- **EXERCISE DETAILS**: Reproduce the entries shown below only from the line with "amorphous In-Ga-Zn oxide" down to the line with "Ni impurity at", keeping both end lines and copying each one exactly.

[Start of section]

Compound, Case, Functional, Remark, Result
a free-standing (101) film of 8 cation layers cut from polar orthorhombic (Pca21) Hf0.5Zr0.5O2, "polar axis c, Hf and Zr in alternate planes, in-plane lattice relaxed, with areas as cut, bare, faces named by its polarization as cut", r²SCAN+rVV10, "this method missed its lab check; the film left that phase as it relaxed, and what it became depends on the search", relative change in interlayer spacing from the bulk value for cation layers 1 and 2 (layer 1 at the positive face of the polarisation) -1.3 %; relative change in interlayer spacing from the bulk value for cation layers 2 and 3 (layer 1 at the positive face of the polarisation) 8.7 %; relative change in interlayer spacing from the bulk value for cation layers 3 and 4 (layer 1 at the positive face of the polarisation) 9.6 %; relative change in interlayer spacing from the bulk value for cation layers 4 and 5 (layer 1 at the positive face of the polarisation) 7.3 %; relative change in interlayer spacing from the bulk value for cation layers 5 and 6 (layer 1 at the positive face of the polarisation) 9.8 %; relative change in interlayer spacing from the bulk value for cation layers 6 and 7 (layer 1 at the positive face of the polarisation) 7.4 %
amorphous In-Ga-Zn oxide (In:Ga:Zn = 5:1:6), "O atom (bonded to 2 In and 2 Zn; 3.94 Å from the defect) at interstitial H (charge +1; as a hydroxyl; nearest metals Zn at 2.6 Å, Zn at 2.6 Å, In at 2.6 Å, Zn at 2.8 Å and Zn at 2.8 Å)", HSE06 on r²SCAN geometries, such values missed their lab check; a learned potential made the glass; includes a lasting rearrangement of the glass, ¹⁷O NMR quadrupolar coupling parameter C_Q -2.06 MHz
c-In2O3, "substitutional Ni impurity at the In site, charge-state-specific ground-state geometry", HSE06, not checked against measurements, "change in defect formation energy at -1.5% volumetric strain under hydrostatic deformation, charge state +1, Fermi level at the VBM -206 meV; change in defect formation energy at +1.5% volumetric strain under hydrostatic deformation, charge state +1, Fermi level at the VBM 194 meV; change in defect formation energy at -2% biaxial strain in the (001) plane, most favorable orientation, charge state +1, Fermi level at the VBM -249 meV; change in defect formation energy at +2% biaxial strain in the (001) plane, most favorable orientation, charge state +1, Fermi level at the VBM 293 meV; E_form(ε = -1%) − E_form(ε = 0), uniaxial σ ∥ [110], q = +1, E_F = E_V, lowest-energy orientation -60 meV; E_form(ε = +1%) − E_form(ε = 0), uniaxial σ ∥ [110], q = +1, E_F = E_V, lowest-energy orientation 28 meV"
O2 interstitial in amorphous In-Zn oxide with a cation ratio of In:Zn = 1:2, "site next to a void, relaxing at q = 0 to triplet O2 with no O–metal bonds", r2SCAN, "a learned potential made the glass; not checked against measurements, and a related check on crystals missed; one site in one model", transition level (2-/0) below E_c 0.45 eV; acceptor level (-/0) below E_c 0.39 eV; double acceptor level (2-/-) below E_c 0.51 eV
Rh_4 cluster on the clean ZrN(100) surface, most stable 3D or vertical isomer, r²SCAN+rVV10, -, shortest intracluster Rh–Rh distance 2.47 angstrom; closest contact with a surface N atom 1.98 angstrom; total Bader charge of the cluster -2.06 e; sum of the Hirshfeld spin moments of the cluster atoms 0.0 μ_B; energy to detach the cluster from the support with its shape held frozen (positive if bound) 11.85 eV
amorphous indium gallium zinc oxide with an atomic ratio of In:Ga:Zn = 10:1:1, "O atom (neighbours In at 2.16 Å (which has 6 O), In at 2.19 Å (5 O), In at 2.21 Å (5 O), In at 2.41 Å (6 O); 1.77 Å from the defect) at an O vacancy (charge +2; the missing O was bonded to 3 In; nearest metals In at 1.7 Å, In at 2.3 Å, In at 2.4 Å, In at 3.1 Å and In at 3.3 Å)", r²SCAN with a full core hole, such values missed their lab check; a learned potential made the glass; includes a lasting rearrangement of the glass, O K-edge NEXAFS onset shift referenced to the same atom without the defect 0.18 eV; O K-edge absorption centroid shift relative to the same atom without the defect -0.01 eV
clean Ru(0001) surface, "reaction HfCp(NMe2)3 → Hf(C5H5)(NMe2)2* + NMe2* (HfCp(NMe2)3 = (cyclopentadienyl)tris(dimethylamido)hafnium) at a full inhibitor layer of ethanol (bound by EtOH → C2H5O* + ½ H2; 5.7 per nm²), in-plane cell area 1.57 nm², pressure of the gas 10 Pa", transition-state theory on rev-vdW-DF2//r²SCAN+rVV10, "not checked against measurements; an unconfirmed saddle; includes a rearrangement of the surface; the inhibitors move aside, over an unknown barrier; with estimated vibrations", "log10 of the first-order rate constant for reaction of the adsorbed species, in s⁻¹, at 250 °C -8.7"
sandwich of non-crystalline HfO2 between tungsten (110) slabs enriched in oxygen by 6.2 atoms per nm², model's only W atom bonded to nine W and two O in the electrode in a stack, PBEsol on r²SCAN geometries, "atoms' shifts narrowly missed their lab check; one small model of the interface; the stack has a lower, rebuilt form", initial-state ΔE_B(W 4f) relative to the mean E_B inside the electrode 0.27 eV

[End of section]

- **EXERCISE SOLUTION**:
amorphous In-Ga-Zn oxide (In:Ga:Zn = 5:1:6), "O atom (bonded to 2 In and 2 Zn; 3.94 Å from the defect) at interstitial H (charge +1; as a hydroxyl; nearest metals Zn at 2.6 Å, Zn at 2.6 Å, In at 2.6 Å, Zn at 2.8 Å and Zn at 2.8 Å)", HSE06 on r²SCAN geometries, such values missed their lab check; a learned potential made the glass; includes a lasting rearrangement of the glass, ¹⁷O NMR quadrupolar coupling parameter C_Q -2.06 MHz
c-In2O3, "substitutional Ni impurity at the In site, charge-state-specific ground-state geometry", HSE06, not checked against measurements, "change in defect formation energy at -1.5% volumetric strain under hydrostatic deformation, charge state +1, Fermi level at the VBM -206 meV; change in defect formation energy at +1.5% volumetric strain under hydrostatic deformation, charge state +1, Fermi level at the VBM 194 meV; change in defect formation energy at -2% biaxial strain in the (001) plane, most favorable orientation, charge state +1, Fermi level at the VBM -249 meV; change in defect formation energy at +2% biaxial strain in the (001) plane, most favorable orientation, charge state +1, Fermi level at the VBM 293 meV; E_form(ε = -1%) − E_form(ε = 0), uniaxial σ ∥ [110], q = +1, E_F = E_V, lowest-energy orientation -60 meV; E_form(ε = +1%) − E_form(ε = 0), uniaxial σ ∥ [110], q = +1, E_F = E_V, lowest-energy orientation 28 meV"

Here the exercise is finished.